TASK ITEM: In this exercise, reproduce all the entries that follow exactly.

[INFORMATION SUPPLIED — start]

At the transition-state theory on PBEsol with r2SCAN+rVV10's prefactor level, Ru/Cu(100) (single adatom, 1.5% biaxial compression) (remark: not checked against measurements; the prefactor is assumed, and may be tenfold off) shows a rate per path of exchange with a surface atom (25 °C) of 0.0077 s⁻¹, a rate per path of exchange with a surface atom (100 °C) of 6.9 s⁻¹, a rate per path of exchange with a surface atom (250 °C) of 16000 s⁻¹ and a rate per path of exchange with a surface atom (400 °C) of 1.2e+06 s⁻¹.
According to transition-state theory on RPBE with r2SCAN+rVV10's prefactor, a single Mo adatom on Al(111) (remark: the same calculation in r2SCAN+rVV10 missed its lab check on barriers; a lower route may have been missed; a lower site may have been missed; functionals disagree on its spin; the prefactor is assumed, and may be tenfold off; only a scale, as the barrier is under 3 kT) has a rate per path of exchange with a surface atom (400 °C) of 3.3e+11 s⁻¹.
According to transition-state theory on r2SCAN+rVV10 with PBEsol's prefactor, Pd/Pt(110) (single adatom) (remark: this method missed its lab check on barriers; the slab's magnetism may be an artefact; the prefactor is assumed, and may be tenfold off) has a rate per path of exchange with a surface atom (25 °C) of 0.0047 s⁻¹, a rate per path of exchange with a surface atom (100 °C) of 4.3 s⁻¹, a rate per path of exchange with a surface atom (250 °C) of 10000 s⁻¹ and a rate per path of exchange with a surface atom (400 °C) of 750000 s⁻¹.
At the transition-state theory on PBEsol level, a single Mo adatom on Ru(0001) with In in a quarter of its top layer (remark: not checked against measurements; the added element's arrangement is assumed; the prefactor is assumed, and may be tenfold off) shows a rate per path of exchange with a surface atom (25 °C) of 6.5e-28 s⁻¹, a rate per path of exchange with a surface atom (100 °C) of 6.3e-20 s⁻¹, a rate per path of exchange with a surface atom (250 °C) of 8.1e-11 s⁻¹ and a rate per path of exchange with a surface atom (400 °C) of 9e-06 s⁻¹.
According to transition-state theory on PBEsol with r2SCAN+rVV10's prefactor, a single Co adatom on one layer of pseudomorphic Ag on Mo(110) (remark: not checked against measurements; the clean slab's structure differs between functionals; the added element's arrangement is assumed; the prefactor is assumed, and may be tenfold off) has a rate per path of exchange with a surface atom (25 °C) of 0.0032 s⁻¹, a rate per path of exchange with a surface atom (100 °C) of 3.1 s⁻¹, a rate per path of exchange with a surface atom (250 °C) of 8100 s⁻¹ and a rate per path of exchange with a surface atom (400 °C) of 630000 s⁻¹.
At the transition-state theory on RPBE with PBEsol's prefactor level, Mo/Ti(0001) (single adatom, 1.5% biaxial tensile strain) (remark: not checked against measurements; functionals disagree on its spin; the prefactor is assumed, and may be tenfold off) shows a rate per path of exchange with a surface atom (25 °C) of 0.50 s⁻¹, a rate per path of exchange with a surface atom (100 °C) of 170 s⁻¹, a rate per path of exchange with a surface atom (250 °C) of 130000 s⁻¹ and a rate per path of exchange with a surface atom (400 °C) of 5.1e+06 s⁻¹.
At the transition-state theory on RPBE with r2SCAN+rVV10's prefactor level, a single Co adatom on Ta(110) with Sn in a quarter of its top layer (remark: not checked against measurements; functionals disagree on its spin; the added element's arrangement is assumed; the prefactor is assumed, and may be tenfold off) shows a rate per path of exchange with a surface atom (25 °C) of 260 s⁻¹, a rate per path of exchange with a surface atom (100 °C) of 27000 s⁻¹, a rate per path of exchange with a surface atom (250 °C) of 5.4e+06 s⁻¹ and a rate per path of exchange with a surface atom (400 °C) of 1e+08 s⁻¹.
At the transition-state theory on RPBE with PBEsol's prefactor level, one adsorbed rhodium atom on the (110) surface of Rh (remark: the same calculation in r2SCAN+rVV10 missed its lab check on barriers; functionals disagree on its spin; the prefactor is assumed, and may be tenfold off) shows a rate per path of exchange with a surface atom (25 °C) of 0.11 s⁻¹, a rate per path of exchange with a surface atom (100 °C) of 49 s⁻¹, a rate per path of exchange with a surface atom (250 °C) of 49000 s⁻¹ and a rate per path of exchange with a surface atom (400 °C) of 2.2e+06 s⁻¹.
At the transition-state theory on PBEsol with r2SCAN+rVV10's prefactor level, one Cu atom adsorbed on W(110) containing 25 at.% Cu in the topmost layer (remark: not checked against measurements; the added element's arrangement is assumed; the prefactor is assumed, and may be tenfold off) shows a rate per path of exchange with a surface atom (25 °C) of 0.11 s⁻¹, a rate per path of exchange with a surface atom (100 °C) of 52 s⁻¹, a rate per path of exchange with a surface atom (250 °C) of 60000 s⁻¹ and a rate per path of exchange with a surface atom (400 °C) of 3e+06 s⁻¹.
At the transition-state theory on RPBE level, one adsorbed nickel atom on the (100) surface of Ni (remark: the same calculation in r2SCAN+rVV10 missed its lab check on barriers; the prefactor is assumed, and may be tenfold off) shows a rate per path of exchange with a surface atom (25 °C) of 8e-06 s⁻¹, a rate per path of exchange with a surface atom (100 °C) of 0.028 s⁻¹, a rate per path of exchange with a surface atom (250 °C) of 310 s⁻¹ and a rate per path of exchange with a surface atom (400 °C) of 54000 s⁻¹.
At the transition-state theory on RPBE with r2SCAN+rVV10's prefactor level, a single Ru adatom on Mg(0001) (remark: the same calculation in r2SCAN+rVV10 missed its lab check on barriers; the adatom is metastable, as it's lower once it enters or rearranges the surface; functionals disagree on its spin; the prefactor is assumed, and may be tenfold off) shows a rate per path of exchange with a surface atom (25 °C) of 5.3e+10 s⁻¹ and a rate per path of exchange with a surface atom (100 °C) of 1.1e+11 s⁻¹.
According to transition-state theory on r2SCAN+rVV10 with RPBE's prefactor, a single Ru adatom on Co(0001) with Ga in a quarter of its top layer (remark: not checked against measurements; the added element's arrangement is assumed; the prefactor is assumed, and may be tenfold off) has a rate per path of exchange with a surface atom (25 °C) of 2e-09 s⁻¹, a rate per path of exchange with a surface atom (100 °C) of 3.1e-05 s⁻¹, a rate per path of exchange with a surface atom (250 °C) of 1.9 s⁻¹ and a rate per path of exchange with a surface atom (400 °C) of 850 s⁻¹.
At the transition-state theory on RPBE with r2SCAN+rVV10's prefactor level, Ru/Au(100) (single adatom) (remark: the same calculation in r2SCAN+rVV10 missed its lab check on barriers; the adatom is metastable, as it's lower once it enters or rearranges the surface; the prefactor is assumed, and may be tenfold off) shows a rate per path of exchange with a surface atom (25 °C) of 8.7e+09 s⁻¹, a rate per path of exchange with a surface atom (100 °C) of 3.1e+10 s⁻¹ and a rate per path of exchange with a surface atom (250 °C) of 1.3e+11 s⁻¹.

[INFORMATION SUPPLIED — finish]

EXERCISE RESPONSE:
At the transition-state theory on PBEsol with r2SCAN+rVV10's prefactor level, Ru/Cu(100) (single adatom, 1.5% biaxial compression) (remark: not checked against measurements; the prefactor is assumed, and may be tenfold off) shows a rate per path of exchange with a surface atom (25 °C) of 0.0077 s⁻¹, a rate per path of exchange with a surface atom (100 °C) of 6.9 s⁻¹, a rate per path of exchange with a surface atom (250 °C) of 16000 s⁻¹ and a rate per path of exchange with a surface atom (400 °C) of 1.2e+06 s⁻¹.
According to transition-state theory on RPBE with r2SCAN+rVV10's prefactor, a single Mo adatom on Al(111) (remark: the same calculation in r2SCAN+rVV10 missed its lab check on barriers; a lower route may have been missed; a lower site may have been missed; functionals disagree on its spin; the prefactor is assumed, and may be tenfold off; only a scale, as the barrier is under 3 kT) has a rate per path of exchange with a surface atom (400 °C) of 3.3e+11 s⁻¹.
According to transition-state theory on r2SCAN+rVV10 with PBEsol's prefactor, Pd/Pt(110) (single adatom) (remark: this method missed its lab check on barriers; the slab's magnetism may be an artefact; the prefactor is assumed, and may be tenfold off) has a rate per path of exchange with a surface atom (25 °C) of 0.0047 s⁻¹, a rate per path of exchange with a surface atom (100 °C) of 4.3 s⁻¹, a rate per path of exchange with a surface atom (250 °C) of 10000 s⁻¹ and a rate per path of exchange with a surface atom (400 °C) of 750000 s⁻¹.
At the transition-state theory on PBEsol level, a single Mo adatom on Ru(0001) with In in a quarter of its top layer (remark: not checked against measurements; the added element's arrangement is assumed; the prefactor is assumed, and may be tenfold off) shows a rate per path of exchange with a surface atom (25 °C) of 6.5e-28 s⁻¹, a rate per path of exchange with a surface atom (100 °C) of 6.3e-20 s⁻¹, a rate per path of exchange with a surface atom (250 °C) of 8.1e-11 s⁻¹ and a rate per path of exchange with a surface atom (400 °C) of 9e-06 s⁻¹.
According to transition-state theory on PBEsol with r2SCAN+rVV10's prefactor, a single Co adatom on one layer of pseudomorphic Ag on Mo(110) (remark: not checked against measurements; the clean slab's structure differs between functionals; the added element's arrangement is assumed; the prefactor is assumed, and may be tenfold off) has a rate per path of exchange with a surface atom (25 °C) of 0.0032 s⁻¹, a rate per path of exchange with a surface atom (100 °C) of 3.1 s⁻¹, a rate per path of exchange with a surface atom (250 °C) of 8100 s⁻¹ and a rate per path of exchange with a surface atom (400 °C) of 630000 s⁻¹.
At the transition-state theory on RPBE with PBEsol's prefactor level, Mo/Ti(0001) (single adatom, 1.5% biaxial tensile strain) (remark: not checked against measurements; functionals disagree on its spin; the prefactor is assumed, and may be tenfold off) shows a rate per path of exchange with a surface atom (25 °C) of 0.50 s⁻¹, a rate per path of exchange with a surface atom (100 °C) of 170 s⁻¹, a rate per path of exchange with a surface atom (250 °C) of 130000 s⁻¹ and a rate per path of exchange with a surface atom (400 °C) of 5.1e+06 s⁻¹.
At the transition-state theory on RPBE with r2SCAN+rVV10's prefactor level, a single Co adatom on Ta(110) with Sn in a quarter of its top layer (remark: not checked against measurements; functionals disagree on its spin; the added element's arrangement is assumed; the prefactor is assumed, and may be tenfold off) shows a rate per path of exchange with a surface atom (25 °C) of 260 s⁻¹, a rate per path of exchange with a surface atom (100 °C) of 27000 s⁻¹, a rate per path of exchange with a surface atom (250 °C) of 5.4e+06 s⁻¹ and a rate per path of exchange with a surface atom (400 °C) of 1e+08 s⁻¹.
At the transition-state theory on RPBE with PBEsol's prefactor level, one adsorbed rhodium atom on the (110) surface of Rh (remark: the same calculation in r2SCAN+rVV10 missed its lab check on barriers; functionals disagree on its spin; the prefactor is assumed, and may be tenfold off) shows a rate per path of exchange with a surface atom (25 °C) of 0.11 s⁻¹, a rate per path of exchange with a surface atom (100 °C) of 49 s⁻¹, a rate per path of exchange with a surface atom (250 °C) of 49000 s⁻¹ and a rate per path of exchange with a surface atom (400 °C) of 2.2e+06 s⁻¹.
At the transition-state theory on PBEsol with r2SCAN+rVV10's prefactor level, one Cu atom adsorbed on W(110) containing 25 at.% Cu in the topmost layer (remark: not checked against measurements; the added element's arrangement is assumed; the prefactor is assumed, and may be tenfold off) shows a rate per path of exchange with a surface atom (25 °C) of 0.11 s⁻¹, a rate per path of exchange with a surface atom (100 °C) of 52 s⁻¹, a rate per path of exchange with a surface atom (250 °C) of 60000 s⁻¹ and a rate per path of exchange with a surface atom (400 °C) of 3e+06 s⁻¹.
At the transition-state theory on RPBE level, one adsorbed nickel atom on the (100) surface of Ni (remark: the same calculation in r2SCAN+rVV10 missed its lab check on barriers; the prefactor is assumed, and may be tenfold off) shows a rate per path of exchange with a surface atom (25 °C) of 8e-06 s⁻¹, a rate per path of exchange with a surface atom (100 °C) of 0.028 s⁻¹, a rate per path of exchange with a surface atom (250 °C) of 310 s⁻¹ and a rate per path of exchange with a surface atom (400 °C) of 54000 s⁻¹.
At the transition-state theory on RPBE with r2SCAN+rVV10's prefactor level, a single Ru adatom on Mg(0001) (remark: the same calculation in r2SCAN+rVV10 missed its lab check on barriers; the adatom is metastable, as it's lower once it enters or rearranges the surface; functionals disagree on its spin; the prefactor is assumed, and may be tenfold off) shows a rate per path of exchange with a surface atom (25 °C) of 5.3e+10 s⁻¹ and a rate per path of exchange with a surface atom (100 °C) of 1.1e+11 s⁻¹.
According to transition-state theory on r2SCAN+rVV10 with RPBE's prefactor, a single Ru adatom on Co(0001) with Ga in a quarter of its top layer (remark: not checked against measurements; the added element's arrangement is assumed; the prefactor is assumed, and may be tenfold off) has a rate per path of exchange with a surface atom (25 °C) of 2e-09 s⁻¹, a rate per path of exchange with a surface atom (100 °C) of 3.1e-05 s⁻¹, a rate per path of exchange with a surface atom (250 °C) of 1.9 s⁻¹ and a rate per path of exchange with a surface atom (400 °C) of 850 s⁻¹.
At the transition-state theory on RPBE with r2SCAN+rVV10's prefactor level, Ru/Au(100) (single adatom) (remark: the same calculation in r2SCAN+rVV10 missed its lab check on barriers; the adatom is metastable, as it's lower once it enters or rearranges the surface; the prefactor is assumed, and may be tenfold off) shows a rate per path of exchange with a surface atom (25 °C) of 8.7e+09 s⁻¹, a rate per path of exchange with a surface atom (100 °C) of 3.1e+10 s⁻¹ and a rate per path of exchange with a surface atom (250 °C) of 1.3e+11 s⁻¹.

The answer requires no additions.